| What you have to do |
Where does "imaginary" appear in the data? Return each line that holds it.

| Supplied entries |
# Output of a DFT surrogate for materials that may not exist (not simulated directly)

ML-r2SCAN run on RbGdHfO4 (space group Pnnm) finished: estimated min. direct gap (incl. SOC) = 4.1 eV
ML-r2SCAN+rVV10 run on Ca3MnSe4 (space group P6_3/mmc) finished: Debye temperature = 315 K
ML-r2SCAN run on GaCrAl2 (space group I4/mmm) finished: luminous transmittance T_lum for a 10 nm thin film = 14 %
ML-r2SCAN run on Ir3PdGa4 (space group P4/mmm) finished: L* (CIELAB colour) = 74
ML-r2SCAN shifted to the HSE06 gap + spin-orbit coupling run on Rb2LiTlCl6 (space group I-4) finished: RI at 589 nm (along c) = 1.9
ML-r2SCAN run on Sr2MgPd4S3 (space group P-4m2) finished: ε2 at 633 nm = 10
ML-r2SCAN+rVV10 run on SrGeAs2 (space group I-42d), at 300 K finished: lattice thermal conductivity κL = 0.8 W m-1 K-1
ML-r2SCAN shifted to the HSE06 gap run on K5IO6 (space group C2/m) finished: refractive index extrapolated to infinite wavelength = 1.7
ML-r2SCAN + spin-orbit coupling run on C18H24Sb2Te4Pd (space group P-3) finished: spin-splitting parameter α of the valence band = 0.000 eV Å
ML-r2SCAN run on Ce2GaGe7Rh12 (space group P-6m2) finished: max. plasma freq. = 2.4 eV
ML-r2SCAN+rVV10 run on Pbcn AlTaO4(010) on C2/m Ga2O3(100) finished: shortest nearest-neighbour distance across the interface = 1.9 Å
ML-r2SCAN run on Ni2MnMg (space group P4/mmm) finished: bulk modulus −V(∂P/∂V) = 118 GPa
ML-r2SCAN run on U2SbN2 (space group I4/mmm) finished: density of states at the Fermi energy = 0.46 per eV per atom
ML-r2SCAN run on FeGaCa5Ge8 (space group Ama2) finished: dip reflectivity R_dip = 45 %
ML-r2SCAN+rVV10 run on Ni3Se2(10-11)/Cu(100), coincidence cell 2 finished: contact potential difference = 0.0 eV
ML-r2SCAN run on Cu3NiSn7 (space group Amm2) finished: luminous transmittance T_lum for a 10 nm thin film = 15 %
ML-r2SCAN run on Fe2YGe2C (space group P4/mmm) finished: Weiss temperature θW = 63 K
ML-r2SCAN+U run on CrYF6 (space group Fm-3m) finished: energy separation to the next valence band of the same spin = 0.01 eV
ML-r2SCAN run on CuCo3Ta2Sc2Mg (space group P1) finished: real relative permittivity (n² − k²) at 633 nm = 5
ML-r2SCAN run on EuIn4Te8Pt2 (space group C2/m) finished: interband imaginary permittivity ε″ at 1 eV = 5.5
ML-r2SCAN run on Au4Rh2Ga3Ce6 (space group P-1) finished: interband imaginary permittivity ε″ at 1.5 eV = 26
ML-r2SCAN run on Hf2PdPt (space group P2_1) finished: absorption cross section per unit volume of a small sphere in water from 400 to 700 nm = 16 μm²/μm³
ML-r2SCAN run on Th4CoW3 (space group Pmm2) finished: atomic volume = 23 Å3/atom
ML-r2SCAN+U run on Mn4LiK11O16 (space group I4/mcm) finished: first-moment Debye temperature = 557 K
ML-r2SCAN run on Ga7NiLa2 (space group P4mm) finished: max. plasma freq. = 3.7 eV
ML-r2SCAN run on SrMg8Ga2SiRh2 (space group P4mm) finished: reflectivity for light of wavelength 450 nm = 56 %
ML-r2SCAN run on V2Y2NaSe5S2 (space group P4/mmm) finished: spin polarization at EF = 83 %
ML-r2SCAN run on Mg4Cu2GaAl (space group P3m1) finished: absorption cross section per unit volume of a small sphere in water from 400 to 700 nm = 10 μm²/μm³
ML-r2SCAN+U and HSE06 run on Co2Ti3SbP6O24 (space group P1) finished: IR intensity of the most intense mode = 4656 km/mol
ML-r2SCAN+rVV10 run on GaInAg2Te4 (space group I-4) finished: vib. free energy (100 K) = 10 meV per atom
ML-r2SCAN run on ZrSc9Ga8Cu2Rh4 (space group C2/m) finished: atomization energy per atom = 4.7 eV per atom
ML-r2SCAN shifted to the HSE06 gap run on TaScMg2N4 (space group P2/m) finished: direct absorption edge (α = 10 μm⁻¹) = 2.9 eV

| Written answer |
ML-r2SCAN run on EuIn4Te8Pt2 (space group C2/m) finished: interband imaginary permittivity ε″ at 1 eV = 5.5
ML-r2SCAN run on Au4Rh2Ga3Ce6 (space group P-1) finished: interband imaginary permittivity ε″ at 1.5 eV = 26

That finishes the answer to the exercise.